▶ Work request
Would you please copy the part of the material below that opens with the line containing "1.391 GPa |" and closes with the line containing "0.596 states/eV per atom |"? Copy it exactly, and only it.

▶ Data excerpts
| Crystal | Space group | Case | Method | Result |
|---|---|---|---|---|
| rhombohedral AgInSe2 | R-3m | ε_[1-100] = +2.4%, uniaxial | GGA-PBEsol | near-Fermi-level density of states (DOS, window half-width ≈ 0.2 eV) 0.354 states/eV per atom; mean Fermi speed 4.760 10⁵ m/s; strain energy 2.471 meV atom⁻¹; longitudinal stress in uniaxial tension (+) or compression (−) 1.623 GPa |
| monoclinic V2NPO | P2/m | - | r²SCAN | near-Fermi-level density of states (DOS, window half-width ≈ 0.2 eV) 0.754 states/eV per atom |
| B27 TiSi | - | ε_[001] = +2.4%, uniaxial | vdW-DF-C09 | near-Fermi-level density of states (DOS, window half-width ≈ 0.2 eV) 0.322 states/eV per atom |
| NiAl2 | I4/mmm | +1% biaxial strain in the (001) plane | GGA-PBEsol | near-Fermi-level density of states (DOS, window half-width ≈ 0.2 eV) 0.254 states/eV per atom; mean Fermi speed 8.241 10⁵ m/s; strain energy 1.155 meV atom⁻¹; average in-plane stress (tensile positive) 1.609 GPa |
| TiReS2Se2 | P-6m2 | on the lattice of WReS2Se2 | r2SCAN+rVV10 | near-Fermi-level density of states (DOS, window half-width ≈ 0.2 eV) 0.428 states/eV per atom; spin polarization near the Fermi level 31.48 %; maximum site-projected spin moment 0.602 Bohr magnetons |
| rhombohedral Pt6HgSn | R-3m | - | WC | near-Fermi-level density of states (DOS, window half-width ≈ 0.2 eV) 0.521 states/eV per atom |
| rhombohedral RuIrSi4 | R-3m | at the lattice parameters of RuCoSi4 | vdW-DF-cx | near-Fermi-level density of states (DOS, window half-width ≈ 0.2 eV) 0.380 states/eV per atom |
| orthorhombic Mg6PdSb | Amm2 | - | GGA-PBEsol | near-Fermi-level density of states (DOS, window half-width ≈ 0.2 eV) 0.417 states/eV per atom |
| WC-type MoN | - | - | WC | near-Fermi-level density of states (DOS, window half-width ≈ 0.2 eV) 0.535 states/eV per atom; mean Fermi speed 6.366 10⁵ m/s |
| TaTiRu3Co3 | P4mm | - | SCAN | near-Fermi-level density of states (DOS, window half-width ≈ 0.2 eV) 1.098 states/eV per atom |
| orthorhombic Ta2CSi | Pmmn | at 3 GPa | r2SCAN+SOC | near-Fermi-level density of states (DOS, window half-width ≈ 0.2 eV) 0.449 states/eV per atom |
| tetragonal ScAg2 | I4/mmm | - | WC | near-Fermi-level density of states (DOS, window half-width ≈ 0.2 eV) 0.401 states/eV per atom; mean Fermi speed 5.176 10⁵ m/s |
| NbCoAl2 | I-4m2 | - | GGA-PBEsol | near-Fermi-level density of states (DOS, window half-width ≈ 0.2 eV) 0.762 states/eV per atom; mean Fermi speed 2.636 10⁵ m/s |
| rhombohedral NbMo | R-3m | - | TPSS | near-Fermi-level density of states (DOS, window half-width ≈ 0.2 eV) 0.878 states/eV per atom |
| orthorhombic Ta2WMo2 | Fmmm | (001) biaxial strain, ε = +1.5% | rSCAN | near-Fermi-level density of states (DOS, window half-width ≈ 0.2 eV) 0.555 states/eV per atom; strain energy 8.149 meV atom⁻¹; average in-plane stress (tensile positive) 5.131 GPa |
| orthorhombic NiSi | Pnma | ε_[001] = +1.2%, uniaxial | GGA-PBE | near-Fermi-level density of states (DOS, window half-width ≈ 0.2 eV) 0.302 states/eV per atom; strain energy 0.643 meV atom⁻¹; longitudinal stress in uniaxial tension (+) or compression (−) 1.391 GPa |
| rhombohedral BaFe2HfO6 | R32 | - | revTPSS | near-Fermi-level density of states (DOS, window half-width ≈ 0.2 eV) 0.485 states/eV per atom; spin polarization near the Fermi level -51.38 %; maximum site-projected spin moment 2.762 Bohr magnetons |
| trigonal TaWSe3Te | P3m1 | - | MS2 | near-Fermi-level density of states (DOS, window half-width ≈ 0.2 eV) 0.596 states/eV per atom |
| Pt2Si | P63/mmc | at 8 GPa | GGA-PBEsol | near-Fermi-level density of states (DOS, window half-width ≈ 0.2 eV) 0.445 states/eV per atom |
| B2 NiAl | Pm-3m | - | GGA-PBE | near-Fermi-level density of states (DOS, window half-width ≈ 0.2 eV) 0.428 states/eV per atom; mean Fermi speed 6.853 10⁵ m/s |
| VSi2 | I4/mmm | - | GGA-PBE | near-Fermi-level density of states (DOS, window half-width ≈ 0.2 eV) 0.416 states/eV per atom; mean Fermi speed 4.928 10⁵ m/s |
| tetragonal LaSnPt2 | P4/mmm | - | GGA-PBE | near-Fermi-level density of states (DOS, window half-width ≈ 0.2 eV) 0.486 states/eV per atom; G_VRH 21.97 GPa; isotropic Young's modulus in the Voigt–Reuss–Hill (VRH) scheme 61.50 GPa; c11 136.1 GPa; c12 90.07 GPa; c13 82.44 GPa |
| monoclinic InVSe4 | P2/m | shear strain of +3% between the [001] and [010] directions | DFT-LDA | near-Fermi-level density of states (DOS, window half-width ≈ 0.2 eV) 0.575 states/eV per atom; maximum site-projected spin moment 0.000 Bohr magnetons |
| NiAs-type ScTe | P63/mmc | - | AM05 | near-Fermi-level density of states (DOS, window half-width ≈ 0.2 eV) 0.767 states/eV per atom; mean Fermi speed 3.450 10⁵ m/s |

▶ Exercise solution
| orthorhombic NiSi | Pnma | ε_[001] = +1.2%, uniaxial | GGA-PBE | near-Fermi-level density of states (DOS, window half-width ≈ 0.2 eV) 0.302 states/eV per atom; strain energy 0.643 meV atom⁻¹; longitudinal stress in uniaxial tension (+) or compression (−) 1.391 GPa |
| rhombohedral BaFe2HfO6 | R32 | - | revTPSS | near-Fermi-level density of states (DOS, window half-width ≈ 0.2 eV) 0.485 states/eV per atom; spin polarization near the Fermi level -51.38 %; maximum site-projected spin moment 2.762 Bohr magnetons |
| trigonal TaWSe3Te | P3m1 | - | MS2 | near-Fermi-level density of states (DOS, window half-width ≈ 0.2 eV) 0.596 states/eV per atom |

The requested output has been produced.